* **WHAT TO WORK ON**:
Write out, from the entries below, exactly the lines that run between the lines holding "Zn 0.567 0.625 11.249" and "O 4.202 5.267 14.365", inclusive, and stop there.

┌─ DATA EXTRACT

O 10.033 10.357 17.568
O 5.954 1.219 17.67
O 8.382 4.294 17.815
Hf 9.018 8.498 17.783
O 2.068 10.137 17.813
O 3.43 1.777 17.86
O 9.511 1.829 17.916
Hf 6.718 5.593 17.9
O 7.317 9.647 17.919
O 2.047 4.853 17.967
Hf 3.587 8.091 18.397
O 1.01 1.813 18.678
O 8.14 6.835 18.734
Hf 5.207 2.797 18.881
Hf 10.041 3.632 18.936
O 10.679 5.739 18.89
O 1.61 7.551 19.004
Hf 6.484 0.034 19.265
Hf 2.643 0.461 19.337
Hf 10.124 0.464 19.276
O 6.126 4.667 19.585
O 3.776 6.394 19.596
O 10.048 8.374 19.556
O 6.898 2.096 19.867
Hf 1.736 5.655 19.891
O 4.613 0.951 19.987
O 3.385 9.445 19.995
O 8.38 10.828 20.091
O 0.804 10.732 20.164
O 0.721 3.935 20.34
O 8.899 4.512 20.394
O 9.908 2.08 20.503
O 4.094 3.439 20.454
Hf 9.389 6.504 20.455
Hf 0.845 8.748 20.512
O 6.124 9.768 20.835
O 2.354 1.54 21.176
Hf 4.661 5.34 21.176
Hf 7.486 3.358 21.309
O 0.329 6.767 21.284
O 8.019 7.694 21.36
Hf 0.601 2.342 21.541
O 2.611 5.629 21.719
Hf 8.043 9.644 21.742
Hf 4.379 9.088 21.842
O 10.229 9.501 21.862
Hf 4.173 2.032 22.03
O 5.196 7.199 21.971
O 2.266 8.45 22.032
O 6.544 4.979 22.066
O 4.298 0.003 22.546
O 6.171 2.219 22.573
O 9.014 5.807 22.706
O 8.644 2.809 22.93
O 4.156 4.006 22.904
Hf 1.603 6.817 23.024
Hf 7.098 6.769 22.965
O 0.553 3.483 23.186
O 0.388 1.003 23.276
O 6.822 8.856 23.291
O 8.617 10.676 23.444
Hf 10.634 10.203 23.657
Hf 9.686 4.303 23.804
O 0.351 8.289 23.909
O 4.059 8.938 23.997
O 3.17 1.767 24.064
Hf 7.095 2.276 24.439
O 3.01 6.324 24.401
O 0.222 5.863 24.471
O 5.725 6.049 24.512
Hf 3.952 10.888 24.556
Hf 1.267 2.153 24.744
O 6.169 0.333 24.772
Hf 4.102 4.52 24.765
O 8.21 7.298 24.838
O 8.035 4.108 24.994
Hf 7.459 9.769 25.015
O 1.916 10.489 25.009
Hf 10.159 7.465 25.317
O 5.429 3.09 25.405
Hf 4.462 7.497 25.354
O 9.672 9.575 25.44
O 10.673 3.554 25.563
O 2.32 3.85 25.681
Zn 7.318 5.706 25.73

A periodic cell (Ga29HHf40In10O160WZn20, charge +3, net moment 1 μB), relaxed in HSE06:
261
Lattice="11 0 0 0 11 0 0 0 25.96" pbc="T T T"
Ga 0.83 5.018 0.048
O 6.188 8.508 0.035
O 0.584 1.414 0.437
Ga 1.765 9.437 0.558
O 4.299 10.953 0.632
O 4.491 5.826 0.744
O 10.221 5.958 0.814
Zn 4.825 1.837 0.91
O 0.329 8.255 0.975
O 3.34 8.47 0.95
In 9.771 2.491 1.075
O 7.793 9.985 1.284
O 1.753 5.736 1.535
Zn 7.347 0.883 1.691
O 7.16 5.815 1.728
Zn 7.014 8.06 1.776
In 9.818 9.892 1.805
Zn 2.569 3.862 1.851
Zn 5.64 4.527 1.853
O 1.055 10.449 1.975
O 3.17 1.982 2.061
O 6.238 2.632 2.126
Ga 4.491 9.778 2.081
Ga 1.413 1.337 2.166
Ga 8.977 5.722 2.22
Ga 0.527 6.913 2.321
O 0.709 3.142 2.414
O 9.332 0.955 2.514
O 9.022 3.852 2.549
In 3.497 6.766 2.49
O 8.848 7.714 2.466
O 5.264 8.134 2.85
O 5.811 0.074 2.871
O 3.994 4.636 3.025
O 1.728 7.894 3.321
Zn 7.512 3.179 3.492
O 10.474 5.885 3.458
O 3.356 10.266 3.465
Zn 4.117 1.088 3.619
Ga 1.526 9.78 3.734
Ga 0.059 4.14 3.839
O 10.279 9.703 3.944
O 1.151 0.82 4.113
Ga 6.699 10.649 4.386
In 10.024 0.837 4.54
In 9.05 8.082 4.514
O 3.758 6.769 4.646
Ga 3.391 4.251 4.701
O 7.072 8.899 4.745
O 1.601 4.591 4.828
Ga 5.441 7.85 4.768
O 3.609 2.317 5.038
O 10.174 2.97 5.005
O 6.564 3.776 5.007
O 8.025 0.699 5.167
O 8.634 6.246 5.425
O 1.648 9.353 5.575
O 5.551 0.398 5.669
Ga 2.702 7.899 5.671
Ga 7.189 5.22 5.851
In 1.935 1.364 6.004
O 6.054 6.636 6.076
O 4.387 8.712 6.098
Zn 5.181 2.865 6.175
O 10.045 8.018 6.443
O 3.934 4.467 6.467
O 10.94 0.546 6.631
Zn 0.132 9.558 6.71
Ga 10.457 3.365 6.765
Zn 1.736 5.08 6.769
Ga 4.63 10.314 6.847
Ga 7.184 0.667 6.876
O 10.747 5.177 6.963
Zn 4.459 6.222 7.066
O 1.271 2.99 7.211
H 6.98 7.496 7.224
W 9.4 6.493 7.341
O 2.403 6.911 7.289
O 3.066 0.147 7.351
O 6.424 2.243 7.528
O 8.023 4.998 7.521
O 8.514 10.73 7.846
O 9.411 2.464 7.931
O 7.659 7.699 7.918
O 6.065 10.436 8.019
Ga 10.006 0.718 8.319
O 0.475 9.868 8.653
Ga 7.544 9.382 8.762
In 7.748 3.423 8.862
Ga 2.303 10.397 8.879
Zn 1.708 2.808 9.038
O 4.521 6.387 9
Zn 5.431 1.469 9.074
O 9.884 6.496 9.078
O 3.799 2.839 9.164
Ga 2.594 7.164 9.267
O 3.364 8.961 9.39
Ga 4.168 4.578 9.699
O 2.343 5.363 9.744
O 1.854 0.835 9.867
O 6.106 4.475 9.964
O 7.06 1.872 10.136
In 6.298 6.59 10.14
Ga 10.783 8.974 10.133
O 8.96 9.18 10.111
O 9.892 0.879 10.185
O 6.388 8.803 10.237
O 4.52 0.376 10.306
O 1.14 7.759 10.482
Ga 4.723 9.613 10.631
O 8.822 4.008 10.655
Ga 9.478 5.748 10.732
O 1.168 3.081 10.842
Ga 8.255 0.849 11.069
In 3.322 1.908 11.088
O 8.088 6.822 11.105
Zn 0.567 0.625 11.249
O 3.672 4.068 11.549
Ga 1.79 4.787 11.515
Ga 7.901 8.739 11.65
Zn 7.132 3.434 11.682
O 10.906 5.269 11.733
O 5.169 6.626 11.892
O 0.212 9.693 11.867
In 10.233 3.084 12.134
O 7.604 10.571 12.179
O 4.471 9.302 12.369
Ga 1.115 8.012 12.462
O 8.304 2.001 12.555
Ga 4.813 5.044 12.633
O 2.066 6.351 12.775
O 2.961 1.046 12.875
O 0.108 1.347 12.979
O 6.075 3.865 13.173
Zn 5.686 8.018 13.225
O 1.368 3.82 13.331
O 7.584 8.162 13.333
O 10.558 7.429 13.364
Zn 10.385 10.446 13.477
Zn 3.398 10.223 13.596
O 9.693 4.149 13.856
Hf 0.171 5.535 13.88
O 2.096 8.635 14.016
Hf 7.395 0.822 14.135
Hf 1.825 2.092 14.153
O 4.202 5.267 14.365
Zn 8.949 7.548 14.544
Hf 3.119 6.948 14.699
O 8.88 10.696 14.716
O 5.722 1.878 14.947
O 4.889 7.907 14.969
O 0.332 10.563 15.139
Hf 5.344 3.828 15.238
O 6.128 10.472 15.226
O 1.58 5.744 15.335
O 8.509 2.122 15.358
O 3.047 10.836 15.398
O 3.198 2.86 15.487
O 9.969 5.945 15.594
O 7.071 4.911 15.691
O 0.685 1.991 15.806
Hf 8.926 4.121 15.798
Hf 9.983 0.844 16.091
O 7.995 7.885 16.175
Hf 1.532 9.435 16.187
Hf 4.708 0.609 16.287
Hf 6.175 8.754 16.398
O 2.69 7.698 16.589
O 10.95 8.086 16.782
O 10.928 4.063 16.985
Hf 0.572 6.153 17.05
Hf 1.887 3.003 17.189
O 5.266 4.04 17.234
O 4.754 9.813 17.503
O 9.979 10.406 17.534
O 5.478 7.222 17.627
O 6.039 1.218 17.699
O 8.431 4.306 17.764
Hf 9.079 8.51 17.805
O 3.513 1.792 17.854
O 9.603 1.875 17.865
Hf 6.789 5.578 17.867
O 2.106 10.107 17.916
O 2.116 4.87 17.991
O 7.357 9.627 17.991
Hf 3.66 8.109 18.416
O 1.09 1.81 18.645
O 8.2 6.838 18.731
Hf 5.268 2.808 18.867
Hf 10.084 3.674 18.893
O 10.745 5.779 18.915
O 1.684 7.579 19.05
Hf 10.168 0.493 19.238
Hf 6.548 0.039 19.307
Hf 2.702 0.499 19.335
O 6.174 4.689 19.559
O 3.841 6.416 19.616
O 10.099 8.426 19.589
O 6.958 2.111 19.862
Hf 1.79 5.675 19.906
O 4.668 0.978 20.01
O 3.475 9.465 20.017
O 8.454 10.851 20.127
O 0.821 10.78 20.197
O 0.768 3.952 20.335
O 8.921 4.539 20.33
O 9.937 2.115 20.454
O 4.159 3.474 20.451
Hf 9.434 6.525 20.465
Hf 0.892 8.785 20.525
O 6.2 9.835 20.948
O 2.393 1.59 21.162
Hf 4.721 5.372 21.178
Hf 7.547 3.39 21.279
O 0.387 6.812 21.306
O 8.064 7.744 21.362
Hf 0.617 2.352 21.515
O 2.674 5.674 21.74
Hf 4.421 9.12 21.843
Hf 8.131 9.691 21.816
Hf 4.217 2.054 22.015
O 5.273 7.247 21.99
O 10.285 9.491 21.969
O 6.593 5 22.058
O 2.305 8.513 22.068
O 6.212 2.243 22.547
O 4.276 0.025 22.551
O 9.08 5.796 22.563
O 8.687 2.861 22.905
O 4.199 4.02 22.905
Hf 7.191 6.781 22.959
Hf 1.662 6.866 23.038
O 0.551 3.513 23.153
O 0.434 1.016 23.261
O 7.066 8.844 23.441
O 8.671 10.814 23.489
Hf 10.682 10.236 23.741
Hf 9.698 4.368 23.79
O 0.448 8.329 24.036
O 4.182 8.964 24.019
O 3.183 1.789 24.073
Hf 7.123 2.312 24.409
O 0.272 5.895 24.424
O 3.059 6.375 24.435
O 5.741 6.05 24.491
Hf 3.925 10.908 24.557
O 6.103 0.42 24.748
Hf 1.28 2.207 24.696
Hf 4.147 4.559 24.754
O 8.361 6.941 24.793
O 8.06 4.085 24.999
O 1.9 10.434 25.004
Hf 7.488 9.991 25.104
Hf 10.171 7.483 25.335
Hf 4.564 7.537 25.375
O 5.45 3.13 25.454
O 10.702 3.584 25.519
O 9.62 9.527 25.462
O 2.362 3.871 25.655
Zn 7.224 5.631 25.759
O 8.244 1.445 25.912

└─

* **RESULT FOR THIS TASK**:
Zn 0.567 0.625 11.249
O 3.672 4.068 11.549
Ga 1.79 4.787 11.515
Ga 7.901 8.739 11.65
Zn 7.132 3.434 11.682
O 10.906 5.269 11.733
O 5.169 6.626 11.892
O 0.212 9.693 11.867
In 10.233 3.084 12.134
O 7.604 10.571 12.179
O 4.471 9.302 12.369
Ga 1.115 8.012 12.462
O 8.304 2.001 12.555
Ga 4.813 5.044 12.633
O 2.066 6.351 12.775
O 2.961 1.046 12.875
O 0.108 1.347 12.979
O 6.075 3.865 13.173
Zn 5.686 8.018 13.225
O 1.368 3.82 13.331
O 7.584 8.162 13.333
O 10.558 7.429 13.364
Zn 10.385 10.446 13.477
Zn 3.398 10.223 13.596
O 9.693 4.149 13.856
Hf 0.171 5.535 13.88
O 2.096 8.635 14.016
Hf 7.395 0.822 14.135
Hf 1.825 2.092 14.153
O 4.202 5.267 14.365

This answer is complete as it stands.